**TASK**
Show me every line in the listing that has the word "yttrium".

**LISTED ENTRIES**
Crystal & Space group & Case & Method & Remark & Result & lab value \\
\hline
trigonal Ni3Zn2Si & P-3m1, no. 164 & - & DFT (r2SCAN) & - & atomic volume 11.3 A^3/atom & - \\
orthorhombic RbTe & Pbam, no. 55 & - & DFT (r2SCAN) & - & ρ_calc 4.39 g/cc; E_compound − E_competing phases -17 meV per atom; energy of cohesion 2.53 eV atom⁻¹ & - \\
tetragonal BaAgAl2Sn & P4/nmm, no. 129 & - & r2SCAN+rVV10 & - & net magnetic moment μ 0.00 μ_B/atom & - \\
orthorhombic GaReCl8 & Cmcm, no. 63 & - & r2SCAN+rVV10 & - & atomic volume 25.9 A^3/atom & - \\
fluorite-type BaBr2 & - & - & r2SCAN+rVV10 & - & enthalpy of formation -2.53 eV atom⁻¹ & BaBr2 (Pnma): formation enthalpy -2.616 eV/atom (298 K) \\
LaRh(BO3)2 & R-3 & - & r2SCAN+rVV10 & - & net magnetic moment μ 0.00 μ_B/atom & - \\
orthorhombic LiMnCrO4 & Imma, no. 74 & - & DFT (r2SCAN) & - & ρ_calc 4.34 g/cc; E_compound − E_competing phases -32 meV per atom; energy of cohesion 5.12 eV atom⁻¹ & - \\
Cs2HfI6 & Fm-3m & - & DD-r2SCANH with spin-orbit coupling & - & DD-r2SCANH minimum direct gap minus fundamental gap 0.00 eV & - \\
CuVO3 & P21/m & - & DFT (r2SCAN) & - & enthalpy of formation -1.87 eV atom⁻¹ & - \\
Ti4NbMoAl2 & I4/mmm & (001) surface & DFT (r2SCAN) & - & surface energy γ 2.22 J m⁻² & - \\
tetragonal NpTe2 & P4/nmm, no. 129 & - & r2SCAN+rVV10 & - & net magnetic moment μ 1.33 μ_B/atom & - \\
LuFe2Co & R-3m & - & DFT (r2SCAN) & - & atomic volume 14.8 A^3/atom & - \\
cubic Na3GdO3 & I4_132, no. 214 & - & DFT (r2SCAN) & - & atomic volume 16.0 A^3/atom & - \\
rhombohedral K4HgP2 & R-3m, no. 166 & - & r2SCAN+D3 & - & ρ_calc 2.86 g/cc; E_compound − E_competing phases -52 meV per atom & - \\
cubic Ti2VAl & Fm-3m, no. 225 & - & DFT (r2SCAN) & - & enthalpy of formation -0.27 eV atom⁻¹ & - \\
KCuVS3 & Cmcm & - & DFT (r2SCAN) & - & max. atomic moment 1.42 Bohr magnetons; volume magnetization μ_0M 0.11 T; absolute value of the spin polarization at E_F 75 %; E(lowest non-FM order) − E(FM) 2 meV per magnetic atom & - \\
rhombohedral Li5Cu2Al & R-3m, no. 166 & - & DFT-PBE & - & net magnetic moment μ 0.00 μ_B/atom & - \\
vacancy-ordered double perovskite Cs2TeBr6 & Fm-3m & - & r2SCAN+rVV10 & - & enthalpy of formation -1.25 eV atom⁻¹ & - \\
orthorhombic Np3Ir2Ga9 & Immm, no. 71 & - & DFT (r2SCAN) & - & enthalpy of formation -0.57 eV atom⁻¹ & - \\
tetragonal Mg5O4Te & P4/nmm, no. 129 & - & r2SCAN+rVV10 & - & ρ_calc 3.85 g/cc; E_compound − E_competing phases 205 meV per atom; energy of cohesion 4.72 eV atom⁻¹ & - \\
tetragonal CaPt2P2 & I4/mmm, no. 139 & - & r2SCAN+rVV10 & - & atomic volume 16.8 A^3/atom & - \\
tetragonal Li2NiGa4 & P4/mmm, no. 123 & element: Li & DFT (r2SCAN) & - & average binding energy of interstitial Li 0.51 eV atom⁻¹; average Li intercalation voltage 0.51 V; volume expansion upon Li insertion 6.5 %; energy above competing phases after full Li insertion 68 meV per atom; abs(ΔV)/number of Li atoms inserted 6.9 Å³ & - \\
hexagonal CsLuO2 & P6_3/mmc, no. 194 & - & r2SCANh & - & atomic volume 17.6 A^3/atom & - \\
RbPdAuCl4 & P-1 & - & DFT (r2SCAN) & - & net magnetic moment μ 0.00 μ_B/atom & - \\
monoclinic Mn2FeO6 & P2, no. 3 & - & r2SCAN+U & - & ρ_calc 5.18 g/cc; E_compound − E_competing phases 84 meV per atom & - \\
RbBi2F7 & C2 & - & hybrid DFT (HSE06) & - & net magnetic moment μ 0.00 μ_B/atom & - \\
URuGa & P-62m & no spin & DFT (r2SCAN) & - & atomic volume 17.9 A^3/atom & - \\
LiCr3TeO8 & R3m & - & r2SCAN+U & the magnetic order is undecided & max. atomic moment 2.38 Bohr magnetons; volume magnetization μ_0M 0.24 T; E(lowest non-FM order) − E(FM) -16 meV per magnetic atom & - \\
monoclinic ordered Mg0.75Zn0.25Se & Pm, no. 6 & - & HSEsol & - & atomic volume 25.0 A^3/atom & - \\
CaMn4Pd3O12 & Im-3 & - & DFT-PBE & - & atomic volume 10.0 A^3/atom & - \\
LiAgBe4 & F-43m & - & DFT (r2SCAN) & - & net magnetic moment μ 0.00 μ_B/atom & - \\
K2GeBr6 & Fm-3m & - & r2SCAN+rVV10 & - & ρ_calc 3.88 g/cc; E_compound − E_competing phases 39 meV per atom; energy of cohesion 2.86 eV atom⁻¹ & - \\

Simulation summary

cadmium aluminum bismuth telluride (CdAlBiTe) in No. 160, (011̄5) face | DFT (r2SCAN) (remark: may be polar) | surface energy 0.46 J/m²
potassium yttrium oxide (KYO₂) in No. 166, (0001) face | DFT (r2SCAN) | surface energy 0.78 J/m²
Mo3Mn3C in Fd-3m, (111) surface | DFT (r2SCAN) | surface energy 2.37 J/m²
niobium molybdenum tin germanide (Nb₃Mo₃SnGe) in No. 146, (101̄4) face | DFT (r2SCAN) | surface energy 2.42 J/m²
bismuth scandium oxide (BiSc₂O₂) in No. 139, (1 0 3) face | DFT (r2SCAN) | surface energy 0.81 J/m²
BaTe₄O₉(1 0 1̄) slab in No. 15 | DFT (r2SCAN) (remark: perhaps lowered by a distortion) | surface energy 0.43 J/m²
ordered MgTe₀.₇₅Se₀.₂₅(1 2 0) slab in No. 31 | r²SCAN+rVV10 | surface energy 0.47 J/m²
lanthanum erbium silicide (LaEr₂Si₄) in No. 71, (1 1 0) face | DFT (r2SCAN) | surface energy 1.11 J/m²
yttrium germanide (YGe₂) in No. 65, (0 6 1) face | DFT (PBEsol) | surface energy 0.87 J/m²
GeSeS(0 1 1) slab in No. 24 | DFT (r2SCAN) | surface energy 0.45 J/m²
strontium niobium oxide (Sr₂NbO₄) in No. 139, (1 0 1) face | DFT (PBEsol) | surface energy 0.86 J/m²
Ca2Ni7P4 in Pmn21, (103) surface, no spin | DFT (r2SCAN) | surface energy 1.33 J/m²
antipolar orthorhombic ZrO₂(0 1 1) slab | r²SCAN+rVV10 | surface energy 1.80 J/m²; vs lab value: ZrO2 (monoclinic, P21/c): mean surface energy = 2.9 J/m² (surface enthalpy, hydrated surface, averaged over facets, calorimetry on nanoparticles)
scandium indium telluride (ScInTe₂) in No. 166, (101̄4) face | DFT (r2SCAN) | surface energy 0.27 J/m²
Y₃GeSe₂(0 1 0) slab in No. 71 | DFT (r2SCAN) | surface energy 0.71 J/m²
Sc₁₂Ni₆In intermetallic in No. 204, (2 1 1) face | DFT (r2SCAN) | surface energy 1.46 J/m²
V6RhCu in Pm-3, (100) surface | DFT (r2SCAN) | surface energy 2.85 J/m²
LN-type ZnSnO₃(112̄0) slab | DFT (PBEsol) | surface energy 1.42 J/m²
YPd₂B₂C(1 0 1) slab in No. 139 | DFT (r2SCAN) | surface energy 1.64 J/m²
RhSbAs(0 0 1) slab in No. 14 | r²SCAN+rVV10 | surface energy 1.34 J/m²
ZnTi6N4 in Cmcm, (001) surface | DFT (r2SCAN) | surface energy 2.18 J/m²
Ba6Bi6O17 in Immm, (010) surface | DFT (r2SCAN) (remark: perhaps lowered by a distortion) | surface energy 0.37 J/m²
TiW₇ intermetallic in No. 123, (1 0 2) face | r²SCAN+rVV10 | surface energy 4.04 J/m²
NiIn₂GeO₆(1 0 1̄) slab in No. 14 | r²SCAN+U | surface energy 1.43 J/m²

**SOLUTION**
potassium yttrium oxide (KYO₂) in No. 166, (0001) face | DFT (r2SCAN) | surface energy 0.78 J/m²
yttrium germanide (YGe₂) in No. 65, (0 6 1) face | DFT (PBEsol) | surface energy 0.87 J/m²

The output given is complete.